EXERCISE:
Output exactly, with nothing added, the entries from the first line through the line with "m_e* 1.05 m0 |".
^^^^
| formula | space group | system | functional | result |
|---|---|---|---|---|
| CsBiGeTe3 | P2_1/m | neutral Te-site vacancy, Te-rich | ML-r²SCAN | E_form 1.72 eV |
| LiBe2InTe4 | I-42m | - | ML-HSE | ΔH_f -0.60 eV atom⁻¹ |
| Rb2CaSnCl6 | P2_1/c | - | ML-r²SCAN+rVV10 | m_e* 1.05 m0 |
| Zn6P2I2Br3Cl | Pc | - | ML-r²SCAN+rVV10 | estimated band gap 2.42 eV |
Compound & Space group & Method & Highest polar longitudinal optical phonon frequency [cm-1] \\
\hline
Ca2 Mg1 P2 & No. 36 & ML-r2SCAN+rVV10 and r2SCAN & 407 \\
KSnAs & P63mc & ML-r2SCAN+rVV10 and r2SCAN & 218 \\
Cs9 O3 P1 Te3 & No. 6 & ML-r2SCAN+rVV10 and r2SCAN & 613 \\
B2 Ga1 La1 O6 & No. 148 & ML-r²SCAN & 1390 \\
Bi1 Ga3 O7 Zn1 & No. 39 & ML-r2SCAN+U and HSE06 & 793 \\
^^^^
ANSWER SECTION:
| formula | space group | system | functional | result |
|---|---|---|---|---|
| CsBiGeTe3 | P2_1/m | neutral Te-site vacancy, Te-rich | ML-r²SCAN | E_form 1.72 eV |
| LiBe2InTe4 | I-42m | - | ML-HSE | ΔH_f -0.60 eV atom⁻¹ |
| Rb2CaSnCl6 | P2_1/c | - | ML-r²SCAN+rVV10 | m_e* 1.05 m0 |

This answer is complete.